## Requirement
The answer should be one number: the count of lines in the listing below with "learned" in them.

## Data for this exercise

Task: estimate the SevenNet-0 (machine-learned potential) result for Ag2Pd3Zn (space group P4/mmm).
Answer: bulk modulus 128 GPa

Q: What does MACE-MPA-0+D3(BJ) (machine-learned potential) give for Zn2Cd3HgO6 (space group P1)?
A: The bulk modulus is 107 GPa.

Task: estimate the DFT-HSE06 result for V4GaSi (space group P4/mmm).
Answer: bulk modulus 195 GPa

Q: What does MACE-MPA-0 (machine-learned potential) give for NbRhGe (space group F4̄3m, cubic)?
A: The bulk modulus is 198 GPa.

Q: What does EAM (force field) give for TiAgCu4 (space group F-43m)?
A: The bulk modulus is 114 GPa.

Q: What does PET-OMat-S (machine-learned potential) give for Hg₈S₆SeTe (space group R3m, rhombohedral)?
A: The bulk modulus is 45 GPa.

Task: estimate the DFT-PBEsol result for LiMgBi (space group R3̄m, rhombohedral).
Answer: bulk modulus 31 GPa

Task: estimate the DFT-PBEsol result for MnRuAs₄ (space group P2/m, monoclinic).
Answer: bulk modulus 154 GPa

Task: estimate the DFT-PBEsol result for CaIn₂As₂ (space group R3̄m, rhombohedral).
Answer: bulk modulus 51 GPa

Task: estimate the HISS result for Sn₃Si₂ (space group I4₁/amd, tetragonal).
Answer: bulk modulus 65 GPa

Q: What does DFT-r2SCAN give for VIr₃ (space group Pm3̄m, cubic)?
A: The bulk modulus is 350 GPa.

Task: estimate the DFT-r2SCAN result for La₂Ag₄Zn₃In (space group Amm2, orthorhombic).
Answer: bulk modulus 74 GPa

At the PBE+U level, V substituting for Ti in BaTiO3 [Amm2] (1 in 6) shows a net spin magnetization integrated over the cell of 1 μB and a maximum atom-resolved spin moment of 0.952 μB.
At the GGA-PBEsol level, Te incorporated on the I sublattice (site 1 of 3) in ordered AgBr0.25I0.75 [P3m1] (1 in 12) (remark: doubtful: the moment doesn't fit the electron count, so bands are partly filled on this k-mesh) shows a net spin magnetization integrated over the cell of 0.555 μB and a maximum atom-resolved spin moment of 0.094 μB.
At the GGA-PBE level, N incorporated on the O sublattice (site 1 of 4) in ordered Cd0.25Zn0.75O [P3m1] (6.25% N) (remark: doubtful: the moment doesn't fit the electron count, so bands are partly filled on this k-mesh) shows a net spin magnetization integrated over the cell of 0.737 μB and a maximum atom-resolved spin moment of 0.119 μB.
According to r²SCAN, P substituting for O (next to 3 Cd and 1 Zn) in CdZn2O3 [P63mc] (1 in 18) has a net spin magnetization integrated over the cell of 1.094 μB and a maximum atom-resolved spin moment of 0.327 μB.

Q: What does HISS give for vacancy-ordered double perovskite Cs2HfBr6 (on the lattice of Cs2HfCl6)?
A: The calculated E_gap is 4.9 eV.

Q: What does DFT-HSE06 give for MnRh2Al3 (P4/mmm) (on the lattice of MnCo2Al3)?
A: The calculated E_gap is 0.0 eV.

Calculated properties

crystal	case	method	remark	result
hydroxylated (-111) surface of monoclinic HfO2 with 2.3 terminal and 2.3 bridging OH groups per nm²	Cl atom (in C3H7Cl2Si; bonded to Si, and to Hf of the surface; one of 2 alike) of the adsorbed product of the step O-H* + Si(nPr)Cl3 → O-Si(nPr)Cl2* + HCl, coverage 0.76 per nm²	HSE06 ΔSCF on r2SCAN+rVV10 geometries	not checked against measurements; the product may have lower forms	core-level Cl 2p3/2 binding-energy shift (relative to Cl bonded to Si in gaseous Si(nPr)Cl3) -2.15 eV
bare Ru(0001)	Cl atom (bonded to Hf, and to Ru of the surface; one of 3 alike) of intact adsorbed HfCl4, coverage 0.99 per nm²	r2SCAN ΔSCF on r2SCAN+rVV10 geometries	not checked against measurements	Cl 2p3/2 binding energy plus the adsorbate-free surface's work function minus the 2p3/2 binding energy of Cl bonded to Hf in gaseous HfCl4 -2.51 eV; initial-state contribution to the Cl 2p3/2 core-level shift relative to Cl bonded to Hf in gas-phase HfCl4, with the work function of the adsorbate-free surface added 0.15 eV; final-state relaxation contribution to the Cl 2p3/2 chemical shift from chlorine bonded to hafnium in the free HfCl4 molecule, vacuum-referenced by adding the adsorbate-free surface's work function -2.66 eV
low-cristobalite SiO2 (101) facet terminated by single silanols at 4.9/nm²	Cl atom (bonded to Al; accepting an H bond from O) of intact adsorbed AlCl, coverage 0.61 per nm²	HSE06 ΔSCF on r2SCAN+rVV10 geometries	not checked against measurements; at best metastable, as a reacted form is lower	core-level Cl 2p3/2 binding-energy shift (relative to Cl bonded to Al in gaseous aluminium monochloride) -1.30 eV
clean α-Al2O3(0001) surface	Cl atom (bonded to Al of the surface) of reacted SiCl4 (split into Cl3Si (on Al and O) and Cl (on Al)), coverage 0.73 per nm²	PBEsol ΔSCF on r2SCAN+rVV10 geometries	not checked against measurements; other products may be lower	Cl 2p3/2 BE shift (reference: Cl attached to Si in SiCl4 vapor) -3.76 eV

## Response below
4